Provide the entries once more, identical in every word.

========================================================================

Relaxed structures: F-43m BN(110) on R-3 MgPdF6(01-12)

6 cells of BN(110) on 2 of MgPdF6(01-12), with [1-10] along [2-1-10]; the film is strained by −2.0% and −4.8% in the plane and +0.4% along its normal. The learned potential PET-MAD placed the film on the substrate, for up to three pairs of terminations. DFT then relaxed up to 6 Å on each side of the interface, with the rest of the substrate held and the rest of the film rigid, and the same atoms of each slab alone.

The strained slab of F-43m BN(110) alone (66 B and 66 N atoms), relaxed in r2SCAN+rVV10:
132
Lattice="4.859 0 0 0 10.6173 0 0 0 25.92" pbc="T T F"
N 0.027 0.295 6.522
N 2.457 0.294 6.522
N 0.027 3.834 6.522
N 2.457 3.834 6.522
N 0.027 7.373 6.522
N 2.457 7.373 6.522
B 1.242 3.147 6.751
B 3.671 3.147 6.751
B 1.242 6.686 6.751
B 3.671 6.686 6.751
B 1.242 10.225 6.751
B 3.671 10.225 6.751
B 0.027 1.21 7.782
B 2.457 1.21 7.782
N 1.242 2.084 7.812
N 3.671 2.084 7.812
B 0.027 4.749 7.782
B 2.456 4.749 7.782
N 1.242 5.623 7.812
N 3.671 5.623 7.812
B 0.027 8.288 7.782
B 2.456 8.288 7.782
N 1.242 9.162 7.812
N 3.671 9.162 7.812
N 0.027 0.327 9.115
N 2.456 0.327 9.115
B 1.242 2.976 9.129
B 3.671 2.975 9.129
N 0.027 3.866 9.115
N 2.457 3.866 9.115
B 1.242 6.515 9.129
B 3.671 6.515 9.129
N 0.027 7.405 9.115
N 2.456 7.405 9.115
B 1.241 10.054 9.129
B 3.671 10.054 9.129
B 0.027 1.198 10.398
B 2.457 1.198 10.398
N 1.241 2.093 10.398
N 3.671 2.093 10.398
B 0.027 4.737 10.398
B 2.457 4.737 10.398
N 1.241 5.632 10.398
N 3.671 5.632 10.398
B 0.027 8.277 10.398
B 2.457 8.277 10.398
N 1.241 9.171 10.398
N 3.671 9.171 10.398
N 0.026 0.323 11.679
N 2.456 0.323 11.679
B 1.242 2.968 11.679
B 3.671 2.968 11.679
N 0.026 3.862 11.679
N 2.456 3.862 11.679
B 1.242 6.507 11.679
B 3.671 6.507 11.679
N 0.026 7.401 11.679
N 2.456 7.401 11.679
B 1.242 10.046 11.679
B 3.671 10.046 11.679
B 0.027 1.198 12.96
B 2.457 1.198 12.96
N 1.241 2.093 12.96
N 3.671 2.093 12.96
B 0.027 4.737 12.96
B 2.457 4.737 12.96
N 1.241 5.632 12.96
N 3.671 5.632 12.96
B 0.027 8.277 12.96
B 2.457 8.277 12.96
N 1.241 9.171 12.96
N 3.671 9.171 12.96
N 0.026 0.323 14.241
N 2.456 0.323 14.241
B 1.242 2.968 14.241
B 3.671 2.968 14.241
N 0.026 3.862 14.241
N 2.456 3.862 14.241
B 1.242 6.507 14.241
B 3.671 6.507 14.241
N 0.026 7.401 14.241
N 2.456 7.401 14.241
B 1.242 10.046 14.241
B 3.671 10.046 14.241
B 0.027 1.198 15.522
B 2.457 1.198 15.522
N 1.241 2.093 15.523
N 3.671 2.093 15.523
B 0.027 4.737 15.522
B 2.457 4.737 15.522
N 1.241 5.632 15.523
N 3.671 5.632 15.523
B 0.027 8.277 15.522
B 2.457 8.277 15.522
N 1.241 9.171 15.523
N 3.671 9.171 15.523
N 0.026 0.325 16.801
N 2.456 0.325 16.801
B 1.242 2.97 16.782
B 3.671 2.97 16.782
N 0.026 3.864 16.801
N 2.456 3.864 16.801
B 1.242 6.51 16.782
B 3.671 6.51 16.782
N 0.026 7.403 16.801
N 2.456 7.403 16.801
B 1.242 10.049 16.782
B 3.671 10.049 16.782
B 0.026 1.202 18.122
B 2.456 1.202 18.122
N 1.24 2.08 18.101
N 3.67 2.08 18.101
B 0.026 4.741 18.122
B 2.456 4.741 18.122
N 1.24 5.619 18.101
N 3.67 5.619 18.101
B 0.026 8.28 18.122
B 2.456 8.28 18.122
N 1.24 9.158 18.101
N 3.67 9.158 18.101
B 1.241 3.157 19.153
B 3.671 3.157 19.153
B 1.241 6.696 19.153
B 3.671 6.696 19.153
B 1.241 10.235 19.153
B 3.671 10.235 19.153
N 0.026 0.297 19.394
N 2.456 0.297 19.394
N 0.026 3.836 19.394
N 2.456 3.836 19.394
N 0.026 7.375 19.394
N 2.456 7.375 19.394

========================================================================

RESPONSE:
Relaxed structures: F-43m BN(110) on R-3 MgPdF6(01-12)

6 cells of BN(110) on 2 of MgPdF6(01-12), with [1-10] along [2-1-10]; the film is strained by −2.0% and −4.8% in the plane and +0.4% along its normal. The learned potential PET-MAD placed the film on the substrate, for up to three pairs of terminations. DFT then relaxed up to 6 Å on each side of the interface, with the rest of the substrate held and the rest of the film rigid, and the same atoms of each slab alone.

The strained slab of F-43m BN(110) alone (66 B and 66 N atoms), relaxed in r2SCAN+rVV10:
132
Lattice="4.859 0 0 0 10.6173 0 0 0 25.92" pbc="T T F"
N 0.027 0.295 6.522
N 2.457 0.294 6.522
N 0.027 3.834 6.522
N 2.457 3.834 6.522
N 0.027 7.373 6.522
N 2.457 7.373 6.522
B 1.242 3.147 6.751
B 3.671 3.147 6.751
B 1.242 6.686 6.751
B 3.671 6.686 6.751
B 1.242 10.225 6.751
B 3.671 10.225 6.751
B 0.027 1.21 7.782
B 2.457 1.21 7.782
N 1.242 2.084 7.812
N 3.671 2.084 7.812
B 0.027 4.749 7.782
B 2.456 4.749 7.782
N 1.242 5.623 7.812
N 3.671 5.623 7.812
B 0.027 8.288 7.782
B 2.456 8.288 7.782
N 1.242 9.162 7.812
N 3.671 9.162 7.812
N 0.027 0.327 9.115
N 2.456 0.327 9.115
B 1.242 2.976 9.129
B 3.671 2.975 9.129
N 0.027 3.866 9.115
N 2.457 3.866 9.115
B 1.242 6.515 9.129
B 3.671 6.515 9.129
N 0.027 7.405 9.115
N 2.456 7.405 9.115
B 1.241 10.054 9.129
B 3.671 10.054 9.129
B 0.027 1.198 10.398
B 2.457 1.198 10.398
N 1.241 2.093 10.398
N 3.671 2.093 10.398
B 0.027 4.737 10.398
B 2.457 4.737 10.398
N 1.241 5.632 10.398
N 3.671 5.632 10.398
B 0.027 8.277 10.398
B 2.457 8.277 10.398
N 1.241 9.171 10.398
N 3.671 9.171 10.398
N 0.026 0.323 11.679
N 2.456 0.323 11.679
B 1.242 2.968 11.679
B 3.671 2.968 11.679
N 0.026 3.862 11.679
N 2.456 3.862 11.679
B 1.242 6.507 11.679
B 3.671 6.507 11.679
N 0.026 7.401 11.679
N 2.456 7.401 11.679
B 1.242 10.046 11.679
B 3.671 10.046 11.679
B 0.027 1.198 12.96
B 2.457 1.198 12.96
N 1.241 2.093 12.96
N 3.671 2.093 12.96
B 0.027 4.737 12.96
B 2.457 4.737 12.96
N 1.241 5.632 12.96
N 3.671 5.632 12.96
B 0.027 8.277 12.96
B 2.457 8.277 12.96
N 1.241 9.171 12.96
N 3.671 9.171 12.96
N 0.026 0.323 14.241
N 2.456 0.323 14.241
B 1.242 2.968 14.241
B 3.671 2.968 14.241
N 0.026 3.862 14.241
N 2.456 3.862 14.241
B 1.242 6.507 14.241
B 3.671 6.507 14.241
N 0.026 7.401 14.241
N 2.456 7.401 14.241
B 1.242 10.046 14.241
B 3.671 10.046 14.241
B 0.027 1.198 15.522
B 2.457 1.198 15.522
N 1.241 2.093 15.523
N 3.671 2.093 15.523
B 0.027 4.737 15.522
B 2.457 4.737 15.522
N 1.241 5.632 15.523
N 3.671 5.632 15.523
B 0.027 8.277 15.522
B 2.457 8.277 15.522
N 1.241 9.171 15.523
N 3.671 9.171 15.523
N 0.026 0.325 16.801
N 2.456 0.325 16.801
B 1.242 2.97 16.782
B 3.671 2.97 16.782
N 0.026 3.864 16.801
N 2.456 3.864 16.801
B 1.242 6.51 16.782
B 3.671 6.51 16.782
N 0.026 7.403 16.801
N 2.456 7.403 16.801
B 1.242 10.049 16.782
B 3.671 10.049 16.782
B 0.026 1.202 18.122
B 2.456 1.202 18.122
N 1.24 2.08 18.101
N 3.67 2.08 18.101
B 0.026 4.741 18.122
B 2.456 4.741 18.122
N 1.24 5.619 18.101
N 3.67 5.619 18.101
B 0.026 8.28 18.122
B 2.456 8.28 18.122
N 1.24 9.158 18.101
N 3.67 9.158 18.101
B 1.241 3.157 19.153
B 3.671 3.157 19.153
B 1.241 6.696 19.153
B 3.671 6.696 19.153
B 1.241 10.235 19.153
B 3.671 10.235 19.153
N 0.026 0.297 19.394
N 2.456 0.297 19.394
N 0.026 3.836 19.394
N 2.456 3.836 19.394
N 0.026 7.375 19.394
N 2.456 7.375 19.394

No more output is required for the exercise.